## WHAT THE EXERCISE ASKS
What you give back should be only the lines from the one holding "Co 2.145 7.556 10.472" through the final line of the records, each reproduced exactly.
++++ DATA SECTION ++++
Relaxed surfaces of Co2TiSn (Fm-3m)

Miller indices refer to the conventional cell with roughly a = 6.1 Å. A slab's termination, or an adsorbate's site, needn't be the most stable one. Unless it was free, the lattice is the bulk crystal's, which may come from another functional.

A (110) slab (8 Co, 4 Sn and 4 Ti atoms, net moment 6.7 μB), relaxed in r2SCAN:
16
Lattice="4.2826 0 0 0 6.0565 0 0 0 21.1239" pbc="T T F"
Sn 0 3.028 7.116
Ti 0 0 7.428
Co 2.141 1.52 7.483
Co 2.141 4.536 7.483
Co 0 1.52 9.422
Co 0 4.536 9.422
Ti 2.141 3.028 9.452
Sn 2.141 0 9.559
Sn 0 3.028 11.565
Ti 0 0 11.672
Co 2.141 1.508 11.702
Co 2.141 4.548 11.702
Co 0 1.508 13.641
Co 0 4.548 13.641
Ti 2.141 3.028 13.696
Sn 2.141 0 14.008

A (110) slab with F added as an adsorbate (16 Co, 1 F, 8 Sn and 8 Ti atoms, net moment 13.8 μB), relaxed in r2SCAN with the first 16 atoms held:
33
Lattice="4.2826 6.0565 0 -4.2826 6.0565 0 0 0 21.1239" pbc="T T F"
Sn 0 3.028 5.866
Sn 0 9.085 5.866
Ti 0 0 6.178
Co -2.141 4.536 6.233
Co 2.141 4.536 6.233
Ti 0 6.056 6.178
Co -2.141 7.577 6.233
Co 2.141 7.577 6.233
Co 0 1.52 8.172
Ti -2.141 3.028 8.202
Ti 2.141 3.028 8.202
Co 0 4.536 8.172
Co 0 7.577 8.172
Co 0 10.593 8.172
Sn -2.141 6.056 8.309
Sn 2.141 6.056 8.309
Sn 0.04 3.028 10.324
Sn -0.04 9.085 10.324
Ti 0 0 10.413
Co -2.141 4.521 10.435
Co 2.141 4.577 10.446
Ti 0 6.056 10.413
Co -2.141 7.536 10.446
Co 2.141 7.592 10.435
Co 0.006 1.498 12.374
Ti -2.141 3.028 12.413
Co 0.006 4.558 12.374
Co -0.006 7.555 12.374
Co -0.006 10.615 12.374
Ti 2.141 3.028 12.7
Sn -2.141 6.019 12.688
Sn 2.141 6.094 12.688
F 2.141 3.028 14.49

A (110) slab with F added as an adsorbate (16 Co, 1 F, 8 Sn and 8 Ti atoms, net moment 14.8 μB), relaxed in r2SCAN with the first 16 atoms held:
33
Lattice="4.2826 6.0565 0 -4.2826 6.0565 0 0 0 21.1239" pbc="T T F"
Sn 0 3.028 5.866
Sn 0 9.085 5.866
Ti 0 0 6.178
Co -2.141 4.536 6.233
Co 2.141 4.536 6.233
Ti 0 6.056 6.178
Co -2.141 7.577 6.233
Co 2.141 7.577 6.233
Co 0 1.52 8.172
Ti -2.141 3.028 8.202
Ti 2.141 3.028 8.202
Co 0 4.536 8.172
Co 0 7.577 8.172
Co 0 10.593 8.172
Sn -2.141 6.056 8.309
Sn 2.141 6.056 8.309
Sn -0.014 3.029 10.306
Sn 0.015 9.086 10.311
Co 2.139 4.546 10.449
Ti -0.002 6.065 10.417
Co -2.143 7.569 10.447
Ti -0.002 12.107 10.418
Co -2.138 4.558 10.473
Co 2.145 7.556 10.472
Co -0.02 1.535 12.422
Ti 2.092 3.028 12.421
Co -0.018 4.522 12.424
Co -0.017 7.58 12.397
Co -0.015 10.584 12.403
Ti -2.075 3.027 12.508
Sn 2.14 6.018 12.715
Sn -2.144 6.096 12.712
F 0.882 9.097 13.889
++++
## ANSWER BELOW
Co 2.145 7.556 10.472
Co -0.02 1.535 12.422
Ti 2.092 3.028 12.421
Co -0.018 4.522 12.424
Co -0.017 7.58 12.397
Co -0.015 10.584 12.403
Ti -2.075 3.027 12.508
Sn 2.14 6.018 12.715
Sn -2.144 6.096 12.712
F 0.882 9.097 13.889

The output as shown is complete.